◆ Task item
Read the data and repeat it in full, exactly.

◆ Dataset extract
Simulation summary

At the WC level, TiV3C2 in P3m1 (on the lattice of TiTa3C2) shows a density of states within about 0.2 eV of the Fermi energy of 1.112 states/eV per atom, a spin polarization near the Fermi level of -4.84 % and a largest local magnetic moment (spin contribution) of 0.287 Bohr magnetons.
According to WC, vacancy-ordered double perovskite Rb2WCl6 has a density of states within about 0.2 eV of the Fermi energy of 1.236 states/eV per atom.
At the DFT (r2SCAN) level, Ga4BSb5 in R3m, no. 160 (on the lattice of Al4BSb5) shows a density of states within about 0.2 eV of the Fermi energy of 0.029 states/eV per atom.
According to DFT (PBEsol), BaCrNiAs2 in I-4m2 (at 12 GPa) has a density of states within about 0.2 eV of the Fermi energy of 0.548 states/eV per atom, a spin polarization near the Fermi level of 17.32 % and a largest local magnetic moment (spin contribution) of 1.722 Bohr magnetons.
According to DFT (LDA), CaCo2O6 in P-31m, no. 162 has a density of states within about 0.2 eV of the Fermi energy of 0.627 states/eV per atom, a spin polarization near the Fermi level of -70.71 % and a largest local magnetic moment (spin contribution) of 1.087 Bohr magnetons.
According to DFT (PBEsol), CaCu2P4 in I4/mmm, no. 139 has a density of states within about 0.2 eV of the Fermi energy of 0.344 states/eV per atom, a shear modulus (VRH average) of 23.35 GPa, an E_VRH of 64.61 GPa, a stiffness matrix element C11 of 151.8 GPa, a stiffness matrix element C12 of 59.41 GPa and a stiffness matrix element C13 of 74.37 GPa.
According to DFT (PBEsol), Al4La in I4/mmm, no. 139 has a density of states within about 0.2 eV of the Fermi energy of 0.542 states/eV per atom, a Drude ħω_p (rms average over x, y and z) of 5.768 eV, a ⟨ρλ⟩ (orientational average) of 10.25 10⁻¹⁶ Ω m², a ρλ perpendicular to the c-axis of 11.08 10⁻¹⁶ Ω m² and a ρ_0 × λ (∥ c) of 8.911 10⁻¹⁶ Ω m².
According to hybrid DFT (HSE06), AuInSn in P6_3mc, no. 186 has a density of states within about 0.2 eV of the Fermi energy of 0.378 states/eV per atom.
According to OFR2, Ta3Ir5 in Amm2, no. 38 (at 6 GPa) has a density of states within about 0.2 eV of the Fermi energy of 0.546 states/eV per atom.
At the MS1 level, MoAl in Cmmm shows a density of states within about 0.2 eV of the Fermi energy of 0.526 states/eV per atom and an average band velocity magnitude at E_F of 6.923 10⁵ m/s.
At the rev-vdW-DF2 level, CeFeGe3 in I4mm, no. 107 (-1% uniaxial strain along [001]) (remark: doubtful: the average over energy may be far from the value at the Fermi level itself, and can even change the other way) shows a density of states within about 0.2 eV of the Fermi energy of 1.604 states/eV per atom.
According to optB86b-vdW, CuAg in P6/mmm (on the lattice of CuIn) has a density of states within about 0.2 eV of the Fermi energy of 0.315 states/eV per atom.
First-principles data

CrNbO₅ (P1̄) was studied in r²SCAN+U+rVV10, where its net spin moment equals 0.00 μB/atom.

Ni₃IrO₅ (Pmn2₁) was studied in r²SCAN+U, where its net spin moment equals 0.00 μB/atom.

Ta₃AgSi (P2₁/m) was studied in DFT-r2SCAN, where its net spin moment equals 0.00 μB/atom.

Within r²SCAN+rVV10, Sn₂TaO₆ (P3̄1c) is found to have a net spin moment of 0.00 μB/atom.

LaSnTaO6 (P312) was studied in r²SCAN+rVV10, where its net spin moment equals 0.00 μB/atom.

Within DFT-r2SCAN, Mg₃MoN₄ (P6₃mc) is found to have a net spin moment of 0.00 μB/atom.

Within HSEsol, CsKNaSb (P3̄m1) is found to have a net spin moment of 0.00 μB/atom.

Within r²SCAN+rVV10, Rb₂(NH₂)Cl (Cmcm) is found to have a net spin moment of 0.00 μB/atom.

Within r²SCAN+U, AgCuRhTiO₄ (P4/nmm) is found to have a net spin moment of 0.12 μB/atom.

Within r²SCAN+rVV10, FeScAlCrTe₆ (P2₁/m) is found to have a net spin moment of 0.30 μB/atom.

ZnNi3O4 (I4/mmm) was studied in r²SCAN+U, where its net spin moment equals 0.00 μB/atom.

◆ Answer box
Simulation summary

At the WC level, TiV3C2 in P3m1 (on the lattice of TiTa3C2) shows a density of states within about 0.2 eV of the Fermi energy of 1.112 states/eV per atom, a spin polarization near the Fermi level of -4.84 % and a largest local magnetic moment (spin contribution) of 0.287 Bohr magnetons.
According to WC, vacancy-ordered double perovskite Rb2WCl6 has a density of states within about 0.2 eV of the Fermi energy of 1.236 states/eV per atom.
At the DFT (r2SCAN) level, Ga4BSb5 in R3m, no. 160 (on the lattice of Al4BSb5) shows a density of states within about 0.2 eV of the Fermi energy of 0.029 states/eV per atom.
According to DFT (PBEsol), BaCrNiAs2 in I-4m2 (at 12 GPa) has a density of states within about 0.2 eV of the Fermi energy of 0.548 states/eV per atom, a spin polarization near the Fermi level of 17.32 % and a largest local magnetic moment (spin contribution) of 1.722 Bohr magnetons.
According to DFT (LDA), CaCo2O6 in P-31m, no. 162 has a density of states within about 0.2 eV of the Fermi energy of 0.627 states/eV per atom, a spin polarization near the Fermi level of -70.71 % and a largest local magnetic moment (spin contribution) of 1.087 Bohr magnetons.
According to DFT (PBEsol), CaCu2P4 in I4/mmm, no. 139 has a density of states within about 0.2 eV of the Fermi energy of 0.344 states/eV per atom, a shear modulus (VRH average) of 23.35 GPa, an E_VRH of 64.61 GPa, a stiffness matrix element C11 of 151.8 GPa, a stiffness matrix element C12 of 59.41 GPa and a stiffness matrix element C13 of 74.37 GPa.
According to DFT (PBEsol), Al4La in I4/mmm, no. 139 has a density of states within about 0.2 eV of the Fermi energy of 0.542 states/eV per atom, a Drude ħω_p (rms average over x, y and z) of 5.768 eV, a ⟨ρλ⟩ (orientational average) of 10.25 10⁻¹⁶ Ω m², a ρλ perpendicular to the c-axis of 11.08 10⁻¹⁶ Ω m² and a ρ_0 × λ (∥ c) of 8.911 10⁻¹⁶ Ω m².
According to hybrid DFT (HSE06), AuInSn in P6_3mc, no. 186 has a density of states within about 0.2 eV of the Fermi energy of 0.378 states/eV per atom.
According to OFR2, Ta3Ir5 in Amm2, no. 38 (at 6 GPa) has a density of states within about 0.2 eV of the Fermi energy of 0.546 states/eV per atom.
At the MS1 level, MoAl in Cmmm shows a density of states within about 0.2 eV of the Fermi energy of 0.526 states/eV per atom and an average band velocity magnitude at E_F of 6.923 10⁵ m/s.
At the rev-vdW-DF2 level, CeFeGe3 in I4mm, no. 107 (-1% uniaxial strain along [001]) (remark: doubtful: the average over energy may be far from the value at the Fermi level itself, and can even change the other way) shows a density of states within about 0.2 eV of the Fermi energy of 1.604 states/eV per atom.
According to optB86b-vdW, CuAg in P6/mmm (on the lattice of CuIn) has a density of states within about 0.2 eV of the Fermi energy of 0.315 states/eV per atom.
First-principles data

CrNbO₅ (P1̄) was studied in r²SCAN+U+rVV10, where its net spin moment equals 0.00 μB/atom.

Ni₃IrO₅ (Pmn2₁) was studied in r²SCAN+U, where its net spin moment equals 0.00 μB/atom.

Ta₃AgSi (P2₁/m) was studied in DFT-r2SCAN, where its net spin moment equals 0.00 μB/atom.

Within r²SCAN+rVV10, Sn₂TaO₆ (P3̄1c) is found to have a net spin moment of 0.00 μB/atom.

LaSnTaO6 (P312) was studied in r²SCAN+rVV10, where its net spin moment equals 0.00 μB/atom.

Within DFT-r2SCAN, Mg₃MoN₄ (P6₃mc) is found to have a net spin moment of 0.00 μB/atom.

Within HSEsol, CsKNaSb (P3̄m1) is found to have a net spin moment of 0.00 μB/atom.

Within r²SCAN+rVV10, Rb₂(NH₂)Cl (Cmcm) is found to have a net spin moment of 0.00 μB/atom.

Within r²SCAN+U, AgCuRhTiO₄ (P4/nmm) is found to have a net spin moment of 0.12 μB/atom.

Within r²SCAN+rVV10, FeScAlCrTe₆ (P2₁/m) is found to have a net spin moment of 0.30 μB/atom.

ZnNi3O4 (I4/mmm) was studied in r²SCAN+U, where its net spin moment equals 0.00 μB/atom.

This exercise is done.